* **Problem statement**
Among the lines below, list those containing the string "materials".

--*--

Surrogate-model predictions for possibly hypothetical materials (not calculations)

We ran ML-r2SCAN meta-GGA on Ag₅PuO₆ in C2/m, no. 12 (at a temperature of 300 K) and found that its isotopically pure lattice thermal conductivity is 1.3 W/mK. When amorphous Sr58Hf35Y7 oxynitride with 7% N is calculated with ML-r²SCAN+rVV10 (remark: a learned potential made the glass), the material density is 6.1 g cm⁻³. When the AuSn/gallium nitride (0001) contact is calculated with ML-r²SCAN with HSE06 band edges (remark: this method failed a lab check), the φBn is 1.0 eV. When O-site S in Ba₂LaSbO₆ in Fm-3m, no. 225 is calculated with ML-HSE06 hybrid DFT (remark: further charges may be stable), the charge-state transition level (+1/0) referenced to the VBM is 1.2 eV. We ran ML-r²SCAN+U on Hf6W2Se9S9 in Fmm2 and found that its predicted energy band gap is 0.7 eV. We ran ML-r²SCAN+rVV10 on one silver and one gallium atom with their lattice sites swapped in Ag₄Ga in I4/m, no. 87 (charge: 0) and found that its total energy change on exchanging the positions of two nearby atoms is 0.1 eV. When Er5Si3 on GaP(110) is calculated with ML-r²SCAN with HSE06 band edges (remark: this method failed a lab check; 4f levels left out), the φBn is 1.0 eV. When C₁₂F₈N₆ in P2₁/c, no. 14 is calculated with ML-r²SCAN+rVV10, the effective hole mass is 6 m₀. When amorphous MgGaSbSe (atomic ratio Mg:Ga:Sb:Se = 37:34:6:23) is calculated with ML-r²SCAN+rVV10 (remark: a learned potential made the glass), the material density is 4.2 g cm⁻³. We ran an ML model of the study of a defect (r²SCAN+rVV10, against HSE06's band edges) on a Mg interstitial in SrNdSbS₄ in Pnma, no. 62 (remark: further charges may be stable) and found that its formation energy of the defect with the Fermi level at mid-gap, under growth conditions that favour it is 1.9 eV. When Be migration by the interstitial mechanism in BeS in F-43m (charge: 2, path: the easiest) is calculated with ML-HSE06 on a learned potential's paths, the barrier height for migration is 0.8 eV. When PoSbOsBr₄Cl in P1, no. 1 is calculated with ML-r²SCAN+rVV10, the effective hole mass is 4 m₀. We ran ML-r2SCAN meta-GGA on PtMo₃C₄ in Cm, no. 8 and found that its electrical resistivity at 300 K is 24 uOhm cm. We ran ML-r2SCAN meta-GGA on LaInSe₃ in P6₃cm, no. 185 and found that its effective hole mass is 1.3 m₀. When cubic RuGe(100)/cubic gallium phosphide (110) is calculated with ML-r²SCAN+rVV10 with HSE06 band edges, the valence band step from the substrate to the film is 0.6 eV. We ran ML-r²SCAN, quasi-harmonic to first order on Ra₂CrPaO₆ in Fm-3m, no. 225 and found that its direction-averaged linear expansion coefficient αL(300 K) computed with the r2SCAN functional is 8 ×10⁻⁶ K⁻¹.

ML-r2SCAN+rVV10 predicts that amorphous Ge26Te65Se9 (remark: a learned potential made the glass) has a Young's modulus of 20 GPa.
ML-r2SCAN+rVV10 predicts that a-C0.47Si0.3N0.23 (3.194 g/cc) (remark: a learned potential made the glass) has a Young's modulus of 352 GPa.
ML-r2SCAN+rVV10 predicts that amorphous In30Ge30Ag24W16 oxide (remark: a learned potential made the glass) has a Young's modulus of 68 GPa.
ML-r2SCAN+rVV10 gives a-AlHfOxNy (Al:Hf = 95:5, O:N = 34:66) (remark: a learned potential made the glass) a Young's modulus of 210 GPa.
Neural-network predictions for real and hypothetical materials (not simulated directly).

Calculations on barium indium vanadium oxide (Ba2InVO6) [Fm-3m] with ML-r2SCAN meta-GGA yield a hole mass of 2.33 m_e.
Calculations on calcium tin selenide (Ca3SnSe4) [I4/mmm] with ML-DD-r2SCANH with spin-orbit coupling yield an estimated band gap of 1.04 eV.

--*--

* **Solution for this problem**
Surrogate-model predictions for possibly hypothetical materials (not calculations)
Neural-network predictions for real and hypothetical materials (not simulated directly).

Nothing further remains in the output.